Exercise prompt:
The entries below contain a stretch that opens with the line containing "CaGe2O5 & Pbam & - & DFT-HSE06 & - & -2.14 \\" and closes with the line containing "Y2Se3 & Fddd, orthorhombic"; set down that stretch exactly, both ends included, and nothing else.

Saved data entries:
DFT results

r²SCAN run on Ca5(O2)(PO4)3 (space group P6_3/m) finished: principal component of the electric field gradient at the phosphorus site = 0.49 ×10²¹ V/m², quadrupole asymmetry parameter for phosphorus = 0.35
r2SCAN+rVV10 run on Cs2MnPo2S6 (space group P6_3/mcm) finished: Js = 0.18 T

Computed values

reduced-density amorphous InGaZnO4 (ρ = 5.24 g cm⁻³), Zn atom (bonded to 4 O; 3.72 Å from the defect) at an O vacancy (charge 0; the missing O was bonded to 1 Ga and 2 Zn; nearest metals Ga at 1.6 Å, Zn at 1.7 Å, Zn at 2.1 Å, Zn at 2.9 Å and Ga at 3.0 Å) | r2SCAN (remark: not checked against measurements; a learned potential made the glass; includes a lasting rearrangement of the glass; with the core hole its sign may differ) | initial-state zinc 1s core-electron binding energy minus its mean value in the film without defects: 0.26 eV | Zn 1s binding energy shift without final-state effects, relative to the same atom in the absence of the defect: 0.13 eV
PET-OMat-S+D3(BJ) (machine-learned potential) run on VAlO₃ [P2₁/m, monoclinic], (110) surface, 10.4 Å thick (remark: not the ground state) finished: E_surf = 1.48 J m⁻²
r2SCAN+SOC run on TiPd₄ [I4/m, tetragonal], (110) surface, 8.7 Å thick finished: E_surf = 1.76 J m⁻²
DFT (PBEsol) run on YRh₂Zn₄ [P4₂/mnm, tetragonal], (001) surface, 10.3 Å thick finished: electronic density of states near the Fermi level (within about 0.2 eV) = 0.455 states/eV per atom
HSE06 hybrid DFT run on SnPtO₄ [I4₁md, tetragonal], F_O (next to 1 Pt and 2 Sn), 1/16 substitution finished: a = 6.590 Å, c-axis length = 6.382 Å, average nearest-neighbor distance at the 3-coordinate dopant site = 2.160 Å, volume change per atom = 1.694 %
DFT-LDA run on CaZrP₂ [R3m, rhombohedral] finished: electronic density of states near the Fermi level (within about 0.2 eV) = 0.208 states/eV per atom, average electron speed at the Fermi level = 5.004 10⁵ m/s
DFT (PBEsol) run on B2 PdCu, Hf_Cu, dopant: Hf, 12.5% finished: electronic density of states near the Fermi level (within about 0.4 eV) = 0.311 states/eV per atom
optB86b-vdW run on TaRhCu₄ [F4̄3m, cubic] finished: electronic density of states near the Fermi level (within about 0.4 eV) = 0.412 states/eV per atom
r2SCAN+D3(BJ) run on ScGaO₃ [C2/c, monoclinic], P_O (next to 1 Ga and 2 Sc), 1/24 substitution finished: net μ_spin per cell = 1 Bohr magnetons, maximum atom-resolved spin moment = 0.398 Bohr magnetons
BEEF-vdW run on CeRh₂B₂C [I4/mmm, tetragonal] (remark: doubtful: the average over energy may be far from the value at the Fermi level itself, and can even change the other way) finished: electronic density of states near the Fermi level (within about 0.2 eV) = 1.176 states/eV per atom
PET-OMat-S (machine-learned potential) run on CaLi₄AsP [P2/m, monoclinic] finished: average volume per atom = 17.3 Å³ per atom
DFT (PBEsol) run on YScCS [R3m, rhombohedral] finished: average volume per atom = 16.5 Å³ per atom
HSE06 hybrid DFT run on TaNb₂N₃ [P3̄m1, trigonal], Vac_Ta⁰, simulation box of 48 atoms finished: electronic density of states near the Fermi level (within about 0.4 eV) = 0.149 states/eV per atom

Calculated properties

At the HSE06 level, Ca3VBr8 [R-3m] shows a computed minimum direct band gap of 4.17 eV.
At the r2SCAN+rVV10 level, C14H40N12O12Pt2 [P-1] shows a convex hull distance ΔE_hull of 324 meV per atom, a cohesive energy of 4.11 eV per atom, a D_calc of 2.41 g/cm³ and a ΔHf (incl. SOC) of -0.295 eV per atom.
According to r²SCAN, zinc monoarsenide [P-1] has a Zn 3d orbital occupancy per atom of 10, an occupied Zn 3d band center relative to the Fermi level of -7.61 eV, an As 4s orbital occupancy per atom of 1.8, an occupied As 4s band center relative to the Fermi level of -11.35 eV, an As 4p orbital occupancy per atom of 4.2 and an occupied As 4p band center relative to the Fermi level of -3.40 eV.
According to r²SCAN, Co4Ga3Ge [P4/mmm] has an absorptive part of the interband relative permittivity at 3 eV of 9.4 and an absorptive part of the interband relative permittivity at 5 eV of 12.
---
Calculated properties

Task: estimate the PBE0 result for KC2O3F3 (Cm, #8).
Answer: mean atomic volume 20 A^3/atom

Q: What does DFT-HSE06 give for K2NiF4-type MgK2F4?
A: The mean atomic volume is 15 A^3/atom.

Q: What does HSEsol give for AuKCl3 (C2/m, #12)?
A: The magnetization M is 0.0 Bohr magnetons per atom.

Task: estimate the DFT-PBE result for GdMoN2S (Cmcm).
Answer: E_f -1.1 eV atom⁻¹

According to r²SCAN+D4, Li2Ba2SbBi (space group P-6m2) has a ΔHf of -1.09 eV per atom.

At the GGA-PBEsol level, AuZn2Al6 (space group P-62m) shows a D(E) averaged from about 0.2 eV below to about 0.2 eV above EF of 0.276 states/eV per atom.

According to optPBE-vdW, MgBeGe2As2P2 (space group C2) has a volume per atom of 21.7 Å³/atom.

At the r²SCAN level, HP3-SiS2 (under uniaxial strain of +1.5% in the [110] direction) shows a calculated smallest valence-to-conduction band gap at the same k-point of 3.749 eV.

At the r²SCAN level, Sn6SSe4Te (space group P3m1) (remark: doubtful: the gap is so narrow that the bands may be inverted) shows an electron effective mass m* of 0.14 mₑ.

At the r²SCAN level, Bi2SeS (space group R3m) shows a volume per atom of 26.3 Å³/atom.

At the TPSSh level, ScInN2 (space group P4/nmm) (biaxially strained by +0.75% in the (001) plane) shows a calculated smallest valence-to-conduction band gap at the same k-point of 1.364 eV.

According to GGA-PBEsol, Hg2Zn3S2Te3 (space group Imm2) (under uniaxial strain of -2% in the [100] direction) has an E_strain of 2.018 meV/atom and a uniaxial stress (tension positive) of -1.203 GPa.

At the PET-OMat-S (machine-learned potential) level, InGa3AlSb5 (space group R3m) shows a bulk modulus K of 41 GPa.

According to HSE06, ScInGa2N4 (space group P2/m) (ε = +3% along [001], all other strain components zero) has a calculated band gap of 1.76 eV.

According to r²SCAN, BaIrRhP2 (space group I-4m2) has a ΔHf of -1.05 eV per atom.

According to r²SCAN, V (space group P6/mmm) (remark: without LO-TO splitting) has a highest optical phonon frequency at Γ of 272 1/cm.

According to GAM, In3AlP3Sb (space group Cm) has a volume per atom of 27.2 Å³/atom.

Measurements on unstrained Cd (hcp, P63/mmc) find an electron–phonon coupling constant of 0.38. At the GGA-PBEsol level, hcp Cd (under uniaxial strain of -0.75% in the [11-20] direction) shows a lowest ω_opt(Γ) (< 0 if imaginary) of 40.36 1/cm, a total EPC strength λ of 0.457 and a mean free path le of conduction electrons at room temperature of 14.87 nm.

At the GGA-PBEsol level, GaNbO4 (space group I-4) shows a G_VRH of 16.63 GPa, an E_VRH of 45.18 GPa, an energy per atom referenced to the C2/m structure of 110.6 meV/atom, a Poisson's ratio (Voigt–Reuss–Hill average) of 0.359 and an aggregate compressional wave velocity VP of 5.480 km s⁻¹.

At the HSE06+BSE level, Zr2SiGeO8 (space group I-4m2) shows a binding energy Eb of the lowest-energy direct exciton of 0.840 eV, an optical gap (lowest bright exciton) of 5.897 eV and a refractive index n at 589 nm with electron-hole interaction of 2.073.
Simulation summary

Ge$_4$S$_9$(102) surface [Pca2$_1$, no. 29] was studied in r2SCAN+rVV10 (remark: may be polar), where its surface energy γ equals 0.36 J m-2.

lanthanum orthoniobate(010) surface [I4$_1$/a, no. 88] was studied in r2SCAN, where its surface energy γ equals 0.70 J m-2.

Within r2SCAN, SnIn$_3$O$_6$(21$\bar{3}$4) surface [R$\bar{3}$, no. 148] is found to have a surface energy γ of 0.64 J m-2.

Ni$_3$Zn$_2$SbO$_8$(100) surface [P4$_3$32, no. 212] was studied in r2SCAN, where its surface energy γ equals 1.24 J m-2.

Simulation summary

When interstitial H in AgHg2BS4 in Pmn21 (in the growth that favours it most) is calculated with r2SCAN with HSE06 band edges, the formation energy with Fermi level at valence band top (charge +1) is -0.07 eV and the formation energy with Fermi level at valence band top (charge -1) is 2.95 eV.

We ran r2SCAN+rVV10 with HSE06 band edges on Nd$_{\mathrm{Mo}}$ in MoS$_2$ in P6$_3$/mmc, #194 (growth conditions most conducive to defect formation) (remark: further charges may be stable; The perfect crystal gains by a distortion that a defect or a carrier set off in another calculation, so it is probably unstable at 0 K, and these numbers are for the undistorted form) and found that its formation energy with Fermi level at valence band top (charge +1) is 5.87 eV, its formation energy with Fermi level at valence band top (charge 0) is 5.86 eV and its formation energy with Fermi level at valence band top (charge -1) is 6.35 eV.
...
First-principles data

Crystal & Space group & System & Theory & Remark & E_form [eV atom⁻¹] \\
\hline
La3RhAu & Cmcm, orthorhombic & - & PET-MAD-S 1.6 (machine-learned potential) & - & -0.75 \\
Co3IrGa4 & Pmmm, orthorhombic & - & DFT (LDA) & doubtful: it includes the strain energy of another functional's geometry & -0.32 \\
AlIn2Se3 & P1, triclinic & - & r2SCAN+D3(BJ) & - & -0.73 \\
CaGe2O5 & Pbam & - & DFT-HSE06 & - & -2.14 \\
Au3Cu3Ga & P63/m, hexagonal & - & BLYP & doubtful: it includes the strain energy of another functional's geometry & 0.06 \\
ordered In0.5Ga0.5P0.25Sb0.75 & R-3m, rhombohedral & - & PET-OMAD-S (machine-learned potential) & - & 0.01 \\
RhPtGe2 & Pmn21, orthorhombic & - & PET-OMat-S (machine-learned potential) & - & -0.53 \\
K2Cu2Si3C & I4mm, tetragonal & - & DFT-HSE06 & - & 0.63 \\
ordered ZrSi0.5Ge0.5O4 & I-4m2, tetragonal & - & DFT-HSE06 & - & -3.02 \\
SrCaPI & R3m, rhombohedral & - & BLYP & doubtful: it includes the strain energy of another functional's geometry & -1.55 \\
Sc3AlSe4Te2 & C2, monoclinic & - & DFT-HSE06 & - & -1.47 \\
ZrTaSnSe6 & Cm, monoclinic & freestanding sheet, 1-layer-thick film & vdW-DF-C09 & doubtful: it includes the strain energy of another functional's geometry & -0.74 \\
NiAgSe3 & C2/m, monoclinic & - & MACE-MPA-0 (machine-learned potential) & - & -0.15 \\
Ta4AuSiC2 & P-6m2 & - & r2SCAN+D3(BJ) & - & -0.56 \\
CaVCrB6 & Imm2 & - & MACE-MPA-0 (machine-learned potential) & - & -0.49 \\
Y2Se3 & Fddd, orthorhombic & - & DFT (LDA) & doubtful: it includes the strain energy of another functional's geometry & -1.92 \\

Completed task:
CaGe2O5 & Pbam & - & DFT-HSE06 & - & -2.14 \\
Au3Cu3Ga & P63/m, hexagonal & - & BLYP & doubtful: it includes the strain energy of another functional's geometry & 0.06 \\
ordered In0.5Ga0.5P0.25Sb0.75 & R-3m, rhombohedral & - & PET-OMAD-S (machine-learned potential) & - & 0.01 \\
RhPtGe2 & Pmn21, orthorhombic & - & PET-OMat-S (machine-learned potential) & - & -0.53 \\
K2Cu2Si3C & I4mm, tetragonal & - & DFT-HSE06 & - & 0.63 \\
ordered ZrSi0.5Ge0.5O4 & I-4m2, tetragonal & - & DFT-HSE06 & - & -3.02 \\
SrCaPI & R3m, rhombohedral & - & BLYP & doubtful: it includes the strain energy of another functional's geometry & -1.55 \\
Sc3AlSe4Te2 & C2, monoclinic & - & DFT-HSE06 & - & -1.47 \\
ZrTaSnSe6 & Cm, monoclinic & freestanding sheet, 1-layer-thick film & vdW-DF-C09 & doubtful: it includes the strain energy of another functional's geometry & -0.74 \\
NiAgSe3 & C2/m, monoclinic & - & MACE-MPA-0 (machine-learned potential) & - & -0.15 \\
Ta4AuSiC2 & P-6m2 & - & r2SCAN+D3(BJ) & - & -0.56 \\
CaVCrB6 & Imm2 & - & MACE-MPA-0 (machine-learned potential) & - & -0.49 \\
Y2Se3 & Fddd, orthorhombic & - & DFT (LDA) & doubtful: it includes the strain energy of another functional's geometry & -1.92 \\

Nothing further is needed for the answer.